-- What is expected --
Output only this range of the data below: the line that contains "HSE06 hybrid DFT" through the final line, both ends included, each retyped exactly.
----- Source data
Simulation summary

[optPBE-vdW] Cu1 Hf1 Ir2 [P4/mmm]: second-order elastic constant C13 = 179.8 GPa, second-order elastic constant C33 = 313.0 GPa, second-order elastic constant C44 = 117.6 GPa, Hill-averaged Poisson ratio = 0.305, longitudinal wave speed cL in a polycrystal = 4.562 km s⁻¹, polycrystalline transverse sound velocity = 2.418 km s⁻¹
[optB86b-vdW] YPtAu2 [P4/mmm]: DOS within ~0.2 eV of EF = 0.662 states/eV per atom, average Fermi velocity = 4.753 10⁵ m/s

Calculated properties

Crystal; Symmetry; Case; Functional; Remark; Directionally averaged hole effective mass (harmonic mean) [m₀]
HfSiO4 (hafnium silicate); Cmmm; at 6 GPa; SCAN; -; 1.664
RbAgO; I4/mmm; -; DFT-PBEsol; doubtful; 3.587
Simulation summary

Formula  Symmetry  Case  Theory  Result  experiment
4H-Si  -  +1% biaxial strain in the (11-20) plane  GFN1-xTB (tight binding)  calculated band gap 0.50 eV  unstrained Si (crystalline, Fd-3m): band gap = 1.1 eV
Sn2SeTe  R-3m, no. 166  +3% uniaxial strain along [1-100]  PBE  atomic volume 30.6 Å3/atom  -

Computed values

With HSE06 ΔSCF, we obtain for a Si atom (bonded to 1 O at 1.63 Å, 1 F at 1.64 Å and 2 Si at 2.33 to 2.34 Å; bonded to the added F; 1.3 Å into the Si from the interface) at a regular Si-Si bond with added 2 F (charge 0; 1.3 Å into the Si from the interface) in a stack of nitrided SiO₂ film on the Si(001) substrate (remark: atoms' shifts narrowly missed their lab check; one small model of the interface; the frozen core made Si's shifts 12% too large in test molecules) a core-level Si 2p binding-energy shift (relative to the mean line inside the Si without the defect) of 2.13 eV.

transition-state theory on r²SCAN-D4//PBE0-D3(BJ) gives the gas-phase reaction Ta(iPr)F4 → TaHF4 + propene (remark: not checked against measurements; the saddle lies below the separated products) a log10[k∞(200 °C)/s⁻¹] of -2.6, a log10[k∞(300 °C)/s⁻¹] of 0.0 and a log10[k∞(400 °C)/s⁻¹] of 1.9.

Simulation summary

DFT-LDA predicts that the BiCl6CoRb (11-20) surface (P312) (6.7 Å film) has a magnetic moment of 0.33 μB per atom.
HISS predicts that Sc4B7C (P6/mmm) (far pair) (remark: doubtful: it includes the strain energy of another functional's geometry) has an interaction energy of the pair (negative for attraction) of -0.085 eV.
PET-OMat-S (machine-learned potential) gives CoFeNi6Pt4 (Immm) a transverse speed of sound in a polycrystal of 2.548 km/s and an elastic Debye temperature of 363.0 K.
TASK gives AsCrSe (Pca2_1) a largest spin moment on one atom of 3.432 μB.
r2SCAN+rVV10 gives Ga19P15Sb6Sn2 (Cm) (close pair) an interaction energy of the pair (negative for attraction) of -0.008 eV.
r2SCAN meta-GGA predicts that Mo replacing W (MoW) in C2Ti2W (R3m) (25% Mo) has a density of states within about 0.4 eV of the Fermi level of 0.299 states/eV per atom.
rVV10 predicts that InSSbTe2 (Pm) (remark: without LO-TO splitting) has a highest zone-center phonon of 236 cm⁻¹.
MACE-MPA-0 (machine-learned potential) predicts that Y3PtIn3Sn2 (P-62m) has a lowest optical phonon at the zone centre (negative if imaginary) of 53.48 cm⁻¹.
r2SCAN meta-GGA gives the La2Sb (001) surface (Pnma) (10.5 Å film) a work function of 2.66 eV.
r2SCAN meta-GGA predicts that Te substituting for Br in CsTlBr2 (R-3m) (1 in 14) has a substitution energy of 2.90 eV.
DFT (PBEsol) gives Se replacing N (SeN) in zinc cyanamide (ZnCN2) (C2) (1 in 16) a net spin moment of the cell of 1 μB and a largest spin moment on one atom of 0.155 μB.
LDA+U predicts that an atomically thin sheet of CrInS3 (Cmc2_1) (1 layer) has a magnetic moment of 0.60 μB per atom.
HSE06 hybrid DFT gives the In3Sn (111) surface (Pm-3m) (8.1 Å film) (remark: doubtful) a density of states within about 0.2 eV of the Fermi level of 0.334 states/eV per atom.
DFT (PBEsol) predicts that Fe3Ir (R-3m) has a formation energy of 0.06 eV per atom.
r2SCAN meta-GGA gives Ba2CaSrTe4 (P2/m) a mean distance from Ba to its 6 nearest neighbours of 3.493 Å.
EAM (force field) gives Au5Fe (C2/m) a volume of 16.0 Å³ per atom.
----------
-- Exercise response --
HSE06 hybrid DFT gives the In3Sn (111) surface (Pm-3m) (8.1 Å film) (remark: doubtful) a density of states within about 0.2 eV of the Fermi level of 0.334 states/eV per atom.
DFT (PBEsol) predicts that Fe3Ir (R-3m) has a formation energy of 0.06 eV per atom.
r2SCAN meta-GGA gives Ba2CaSrTe4 (P2/m) a mean distance from Ba to its 6 nearest neighbours of 3.493 Å.
EAM (force field) gives Au5Fe (C2/m) a volume of 16.0 Å³ per atom.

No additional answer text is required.